# [WHAT YOU WILL DO]
Set down all of the data again, character for character.
-- Opening Marker --
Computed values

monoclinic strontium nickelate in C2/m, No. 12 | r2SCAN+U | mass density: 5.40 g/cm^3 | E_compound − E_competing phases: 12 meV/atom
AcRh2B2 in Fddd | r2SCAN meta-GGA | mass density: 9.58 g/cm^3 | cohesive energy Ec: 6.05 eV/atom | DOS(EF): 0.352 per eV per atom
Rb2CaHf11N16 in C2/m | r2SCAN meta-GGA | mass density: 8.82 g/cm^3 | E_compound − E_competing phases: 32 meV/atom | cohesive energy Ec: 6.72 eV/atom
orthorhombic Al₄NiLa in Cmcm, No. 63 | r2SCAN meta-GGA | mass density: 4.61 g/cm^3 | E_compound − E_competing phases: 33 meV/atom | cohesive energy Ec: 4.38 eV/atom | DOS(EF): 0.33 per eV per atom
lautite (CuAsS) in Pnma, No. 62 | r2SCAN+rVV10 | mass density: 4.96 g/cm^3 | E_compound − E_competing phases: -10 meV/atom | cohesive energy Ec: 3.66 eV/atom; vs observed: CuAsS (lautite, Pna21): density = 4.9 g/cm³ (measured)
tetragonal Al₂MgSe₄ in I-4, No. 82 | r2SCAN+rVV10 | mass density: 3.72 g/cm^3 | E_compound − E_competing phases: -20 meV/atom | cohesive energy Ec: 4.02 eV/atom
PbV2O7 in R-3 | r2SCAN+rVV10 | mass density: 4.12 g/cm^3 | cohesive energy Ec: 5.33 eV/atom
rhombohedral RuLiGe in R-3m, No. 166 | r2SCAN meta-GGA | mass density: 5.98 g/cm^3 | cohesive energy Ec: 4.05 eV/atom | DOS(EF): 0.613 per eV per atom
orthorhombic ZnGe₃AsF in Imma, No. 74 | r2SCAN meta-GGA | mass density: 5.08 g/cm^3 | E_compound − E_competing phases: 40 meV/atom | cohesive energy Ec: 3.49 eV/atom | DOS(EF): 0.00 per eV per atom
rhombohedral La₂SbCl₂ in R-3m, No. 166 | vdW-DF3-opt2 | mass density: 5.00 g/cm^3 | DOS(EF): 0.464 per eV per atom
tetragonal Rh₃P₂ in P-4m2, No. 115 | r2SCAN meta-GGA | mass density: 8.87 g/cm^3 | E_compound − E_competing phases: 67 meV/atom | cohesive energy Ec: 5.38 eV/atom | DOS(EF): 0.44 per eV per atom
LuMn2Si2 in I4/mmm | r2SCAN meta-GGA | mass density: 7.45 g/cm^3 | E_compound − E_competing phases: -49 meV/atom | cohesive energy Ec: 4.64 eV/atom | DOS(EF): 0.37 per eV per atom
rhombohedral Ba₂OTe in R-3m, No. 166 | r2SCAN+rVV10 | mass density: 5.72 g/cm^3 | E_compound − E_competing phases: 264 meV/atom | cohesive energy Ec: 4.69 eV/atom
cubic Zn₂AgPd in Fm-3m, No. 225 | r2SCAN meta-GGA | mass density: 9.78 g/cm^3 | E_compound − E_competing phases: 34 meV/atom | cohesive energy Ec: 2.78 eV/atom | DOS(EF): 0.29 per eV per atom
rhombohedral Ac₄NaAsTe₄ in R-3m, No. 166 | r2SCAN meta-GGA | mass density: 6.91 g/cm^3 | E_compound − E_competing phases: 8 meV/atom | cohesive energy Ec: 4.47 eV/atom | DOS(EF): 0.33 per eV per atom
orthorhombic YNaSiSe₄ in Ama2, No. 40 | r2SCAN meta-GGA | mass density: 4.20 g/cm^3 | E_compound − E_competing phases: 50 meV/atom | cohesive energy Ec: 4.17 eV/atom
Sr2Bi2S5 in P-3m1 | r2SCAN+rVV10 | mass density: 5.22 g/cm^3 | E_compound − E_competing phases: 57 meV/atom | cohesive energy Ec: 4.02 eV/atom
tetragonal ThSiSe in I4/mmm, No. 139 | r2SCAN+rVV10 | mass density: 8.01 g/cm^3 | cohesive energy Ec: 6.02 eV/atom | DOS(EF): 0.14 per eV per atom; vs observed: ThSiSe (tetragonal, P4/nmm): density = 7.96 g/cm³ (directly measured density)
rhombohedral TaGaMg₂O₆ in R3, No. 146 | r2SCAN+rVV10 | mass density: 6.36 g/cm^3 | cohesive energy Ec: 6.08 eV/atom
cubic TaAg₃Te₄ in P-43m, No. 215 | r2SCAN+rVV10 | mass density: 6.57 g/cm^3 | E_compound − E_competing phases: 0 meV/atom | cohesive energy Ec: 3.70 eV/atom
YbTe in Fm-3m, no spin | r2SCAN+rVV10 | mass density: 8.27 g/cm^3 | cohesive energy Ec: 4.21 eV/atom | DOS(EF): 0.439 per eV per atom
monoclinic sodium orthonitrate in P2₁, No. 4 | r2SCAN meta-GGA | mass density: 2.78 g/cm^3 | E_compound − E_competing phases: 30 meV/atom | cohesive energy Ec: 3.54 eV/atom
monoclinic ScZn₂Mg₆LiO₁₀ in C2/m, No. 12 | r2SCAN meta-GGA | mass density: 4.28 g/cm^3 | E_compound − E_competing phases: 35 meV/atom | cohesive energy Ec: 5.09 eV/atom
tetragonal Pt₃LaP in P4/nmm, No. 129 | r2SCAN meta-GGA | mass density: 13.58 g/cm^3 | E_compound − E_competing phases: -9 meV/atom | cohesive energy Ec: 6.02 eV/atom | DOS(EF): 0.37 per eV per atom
-- Closing Marker --
# [EXERCISE SOLUTION]
Computed values

monoclinic strontium nickelate in C2/m, No. 12 | r2SCAN+U | mass density: 5.40 g/cm^3 | E_compound − E_competing phases: 12 meV/atom
AcRh2B2 in Fddd | r2SCAN meta-GGA | mass density: 9.58 g/cm^3 | cohesive energy Ec: 6.05 eV/atom | DOS(EF): 0.352 per eV per atom
Rb2CaHf11N16 in C2/m | r2SCAN meta-GGA | mass density: 8.82 g/cm^3 | E_compound − E_competing phases: 32 meV/atom | cohesive energy Ec: 6.72 eV/atom
orthorhombic Al₄NiLa in Cmcm, No. 63 | r2SCAN meta-GGA | mass density: 4.61 g/cm^3 | E_compound − E_competing phases: 33 meV/atom | cohesive energy Ec: 4.38 eV/atom | DOS(EF): 0.33 per eV per atom
lautite (CuAsS) in Pnma, No. 62 | r2SCAN+rVV10 | mass density: 4.96 g/cm^3 | E_compound − E_competing phases: -10 meV/atom | cohesive energy Ec: 3.66 eV/atom; vs observed: CuAsS (lautite, Pna21): density = 4.9 g/cm³ (measured)
tetragonal Al₂MgSe₄ in I-4, No. 82 | r2SCAN+rVV10 | mass density: 3.72 g/cm^3 | E_compound − E_competing phases: -20 meV/atom | cohesive energy Ec: 4.02 eV/atom
PbV2O7 in R-3 | r2SCAN+rVV10 | mass density: 4.12 g/cm^3 | cohesive energy Ec: 5.33 eV/atom
rhombohedral RuLiGe in R-3m, No. 166 | r2SCAN meta-GGA | mass density: 5.98 g/cm^3 | cohesive energy Ec: 4.05 eV/atom | DOS(EF): 0.613 per eV per atom
orthorhombic ZnGe₃AsF in Imma, No. 74 | r2SCAN meta-GGA | mass density: 5.08 g/cm^3 | E_compound − E_competing phases: 40 meV/atom | cohesive energy Ec: 3.49 eV/atom | DOS(EF): 0.00 per eV per atom
rhombohedral La₂SbCl₂ in R-3m, No. 166 | vdW-DF3-opt2 | mass density: 5.00 g/cm^3 | DOS(EF): 0.464 per eV per atom
tetragonal Rh₃P₂ in P-4m2, No. 115 | r2SCAN meta-GGA | mass density: 8.87 g/cm^3 | E_compound − E_competing phases: 67 meV/atom | cohesive energy Ec: 5.38 eV/atom | DOS(EF): 0.44 per eV per atom
LuMn2Si2 in I4/mmm | r2SCAN meta-GGA | mass density: 7.45 g/cm^3 | E_compound − E_competing phases: -49 meV/atom | cohesive energy Ec: 4.64 eV/atom | DOS(EF): 0.37 per eV per atom
rhombohedral Ba₂OTe in R-3m, No. 166 | r2SCAN+rVV10 | mass density: 5.72 g/cm^3 | E_compound − E_competing phases: 264 meV/atom | cohesive energy Ec: 4.69 eV/atom
cubic Zn₂AgPd in Fm-3m, No. 225 | r2SCAN meta-GGA | mass density: 9.78 g/cm^3 | E_compound − E_competing phases: 34 meV/atom | cohesive energy Ec: 2.78 eV/atom | DOS(EF): 0.29 per eV per atom
rhombohedral Ac₄NaAsTe₄ in R-3m, No. 166 | r2SCAN meta-GGA | mass density: 6.91 g/cm^3 | E_compound − E_competing phases: 8 meV/atom | cohesive energy Ec: 4.47 eV/atom | DOS(EF): 0.33 per eV per atom
orthorhombic YNaSiSe₄ in Ama2, No. 40 | r2SCAN meta-GGA | mass density: 4.20 g/cm^3 | E_compound − E_competing phases: 50 meV/atom | cohesive energy Ec: 4.17 eV/atom
Sr2Bi2S5 in P-3m1 | r2SCAN+rVV10 | mass density: 5.22 g/cm^3 | E_compound − E_competing phases: 57 meV/atom | cohesive energy Ec: 4.02 eV/atom
tetragonal ThSiSe in I4/mmm, No. 139 | r2SCAN+rVV10 | mass density: 8.01 g/cm^3 | cohesive energy Ec: 6.02 eV/atom | DOS(EF): 0.14 per eV per atom; vs observed: ThSiSe (tetragonal, P4/nmm): density = 7.96 g/cm³ (directly measured density)
rhombohedral TaGaMg₂O₆ in R3, No. 146 | r2SCAN+rVV10 | mass density: 6.36 g/cm^3 | cohesive energy Ec: 6.08 eV/atom
cubic TaAg₃Te₄ in P-43m, No. 215 | r2SCAN+rVV10 | mass density: 6.57 g/cm^3 | E_compound − E_competing phases: 0 meV/atom | cohesive energy Ec: 3.70 eV/atom
YbTe in Fm-3m, no spin | r2SCAN+rVV10 | mass density: 8.27 g/cm^3 | cohesive energy Ec: 4.21 eV/atom | DOS(EF): 0.439 per eV per atom
monoclinic sodium orthonitrate in P2₁, No. 4 | r2SCAN meta-GGA | mass density: 2.78 g/cm^3 | E_compound − E_competing phases: 30 meV/atom | cohesive energy Ec: 3.54 eV/atom
monoclinic ScZn₂Mg₆LiO₁₀ in C2/m, No. 12 | r2SCAN meta-GGA | mass density: 4.28 g/cm^3 | E_compound − E_competing phases: 35 meV/atom | cohesive energy Ec: 5.09 eV/atom
tetragonal Pt₃LaP in P4/nmm, No. 129 | r2SCAN meta-GGA | mass density: 13.58 g/cm^3 | E_compound − E_competing phases: -9 meV/atom | cohesive energy Ec: 6.02 eV/atom | DOS(EF): 0.37 per eV per atom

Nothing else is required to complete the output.